What the task asks
In the records that follow, the lines from the one containing "Pd 5.181 1.741 10.642" to the one containing "Hf 0 3.459 12.026", inclusive, are to be given again exactly.
Content starts
Relaxed surfaces of Pd2Hf (I4/mmm)

Miller indices refer to the conventional cell with roughly a = 3.4 Å, c = 8.7 Å. A slab's termination, or an adsorbate's site, needn't be the most stable one. Unless it was free, the lattice is the bulk crystal's, which may come from another functional.

A (001) slab (2 Hf and 4 Pd atoms), relaxed in RPBE:
6
Lattice="3.4586 0 0 0 3.4586 0 0 0 22.275" pbc="T T F"
Pd 0 0 7.523
Hf 1.729 1.729 8.991
Pd 0 0 10.384
Pd 1.729 1.729 11.891
Hf 0 0 13.284
Pd 1.729 1.729 14.752

A (001) slab with H added as an adsorbate (1 H, 8 Hf and 16 Pd atoms), relaxed in RPBE with the first 12 atoms held:
25
Lattice="6.9172 0 0 0 6.9172 0 0 0 22.275" pbc="T T F"
Pd 0 0 6.273
Pd 3.459 0 6.273
Pd 0 3.459 6.273
Pd 3.459 3.459 6.273
Hf 1.729 1.729 7.741
Hf 5.188 1.729 7.741
Hf 1.729 5.188 7.741
Hf 5.188 5.188 7.741
Pd 0 0 9.134
Pd 3.459 0 9.134
Pd 0 3.459 9.134
Pd 3.459 3.459 9.134
Pd 1.723 1.719 10.649
Pd 5.195 1.719 10.649
Pd 1.741 5.195 10.639
Pd 5.176 5.195 10.639
Hf 3.459 0.019 12.048
Hf 0 3.45 12.017
Hf 3.459 3.45 12.035
Hf 0 6.885 12.06
Pd 1.618 1.71 13.491
Pd 5.299 1.71 13.491
Pd 1.793 5.143 13.505
Pd 5.124 5.143 13.505
H 0 0.893 14.109

A (001) slab with H added as an adsorbate (1 H, 8 Hf and 16 Pd atoms), relaxed in RPBE with the first 12 atoms held:
25
Lattice="6.9172 0 0 0 6.9172 0 0 0 22.275" pbc="T T F"
Pd 0 0 6.273
Pd 3.459 0 6.273
Pd 0 3.459 6.273
Pd 3.459 3.459 6.273
Hf 1.729 1.729 7.741
Hf 5.188 1.729 7.741
Hf 1.729 5.188 7.741
Hf 5.188 5.188 7.741
Pd 0 0 9.134
Pd 3.459 0 9.134
Pd 0 3.459 9.134
Pd 3.459 3.459 9.134
Pd 1.701 1.729 10.649
Pd 5.216 1.729 10.649
Pd 1.681 5.188 10.651
Pd 5.236 5.188 10.651
Hf 3.459 3.466 11.978
Hf 3.459 6.91 11.978
Hf 0 0.025 12.105
Hf 0 3.434 12.105
Pd 1.897 1.729 13.516
Pd 5.02 1.729 13.516
Pd 1.813 5.188 13.506
Pd 5.104 5.188 13.506
H 0 1.729 13.693

A (001) slab with H added as an adsorbate (1 H, 8 Hf and 16 Pd atoms), relaxed in RPBE with the first 12 atoms held:
25
Lattice="6.9172 0 0 0 6.9172 0 0 0 22.275" pbc="T T F"
Pd 0 0 6.273
Pd 3.459 0 6.273
Pd 0 3.459 6.273
Pd 3.459 3.459 6.273
Hf 1.729 1.729 7.741
Hf 5.188 1.729 7.741
Hf 1.729 5.188 7.741
Hf 5.188 5.188 7.741
Pd 0 0 9.134
Pd 3.459 0 9.134
Pd 0 3.459 9.134
Pd 3.459 3.459 9.134
Pd 1.736 1.736 10.65
Pd 5.181 1.741 10.642
Pd 1.741 5.181 10.642
Pd 5.17 5.17 10.638
Hf 3.449 0.009 12.031
Hf 0.009 3.449 12.031
Hf 6.897 6.897 12.028
Hf 3.459 3.459 12.084
Pd 1.639 1.639 13.484
Pd 5.236 1.72 13.491
Pd 1.72 5.236 13.491
Pd 5.165 5.165 13.505
H 0.396 0.396 14.09

A (001) slab with H added as an adsorbate (1 H, 8 Hf and 16 Pd atoms), relaxed in RPBE with the first 12 atoms held:
25
Lattice="6.9172 0 0 0 6.9172 0 0 0 22.275" pbc="T T F"
Pd 0 0 6.273
Pd 3.459 0 6.273
Pd 0 3.459 6.273
Pd 3.459 3.459 6.273
Hf 1.729 1.729 7.741
Hf 5.188 1.729 7.741
Hf 1.729 5.188 7.741
Hf 5.188 5.188 7.741
Pd 0 0 9.134
Pd 3.459 0 9.134
Pd 0 3.459 9.134
Pd 3.459 3.459 9.134
Pd 1.747 1.747 10.647
Pd 5.17 1.747 10.647
Pd 1.747 5.17 10.647
Pd 5.17 5.17 10.647
Hf 0 0 12.003
Hf 3.459 0 12.026
Hf 0 3.459 12.026
Hf 3.459 3.459 12.131
Pd 1.681 1.681 13.498
Pd 5.236 1.681 13.498
Pd 1.681 5.236 13.498
Pd 5.236 5.236 13.498
H 0 0 14.056

A (001) slab with CO added as an adsorbate (1 C, 8 Hf, 1 O and 16 Pd atoms), relaxed in RPBE with the first 12 atoms held:
26
Lattice="6.9172 0 0 0 6.9172 0 0 0 22.275" pbc="T T F"
Pd 0 0 6.273
Pd 3.459 0 6.273
Pd 0 3.459 6.273
Pd 3.459 3.459 6.273
Hf 1.729 1.729 7.741
Hf 5.188 1.729 7.741
Hf 1.729 5.188 7.741
Hf 5.188 5.188 7.741
Pd 0 0 9.134
Pd 3.459 0 9.134
Pd 0 3.459 9.134
Pd 3.459 3.459 9.134
Pd 1.699 1.699 10.652
Pd 5.218 1.699 10.652
Pd 1.7 5.218 10.652
Pd 5.217 5.218 10.652
Hf 3.459 0.001 12.032
Hf 0 3.46 12.032
Hf 3.459 3.458 11.95
Hf 0 6.915 12.223
Pd 1.838 1.835 13.503
Pd 5.08 1.835 13.503
Pd 1.836 5.076 13.502
Pd 5.081 5.076 13.502
C 0 0.003 14.501
O 0 0.004 15.678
Content ends
Solution
Pd 5.181 1.741 10.642
Pd 1.741 5.181 10.642
Pd 5.17 5.17 10.638
Hf 3.449 0.009 12.031
Hf 0.009 3.449 12.031
Hf 6.897 6.897 12.028
Hf 3.459 3.459 12.084
Pd 1.639 1.639 13.484
Pd 5.236 1.72 13.491
Pd 1.72 5.236 13.491
Pd 5.165 5.165 13.505
H 0.396 0.396 14.09

A (001) slab with H added as an adsorbate (1 H, 8 Hf and 16 Pd atoms), relaxed in RPBE with the first 12 atoms held:
25
Lattice="6.9172 0 0 0 6.9172 0 0 0 22.275" pbc="T T F"
Pd 0 0 6.273
Pd 3.459 0 6.273
Pd 0 3.459 6.273
Pd 3.459 3.459 6.273
Hf 1.729 1.729 7.741
Hf 5.188 1.729 7.741
Hf 1.729 5.188 7.741
Hf 5.188 5.188 7.741
Pd 0 0 9.134
Pd 3.459 0 9.134
Pd 0 3.459 9.134
Pd 3.459 3.459 9.134
Pd 1.747 1.747 10.647
Pd 5.17 1.747 10.647
Pd 1.747 5.17 10.647
Pd 5.17 5.17 10.647
Hf 0 0 12.003
Hf 3.459 0 12.026
Hf 0 3.459 12.026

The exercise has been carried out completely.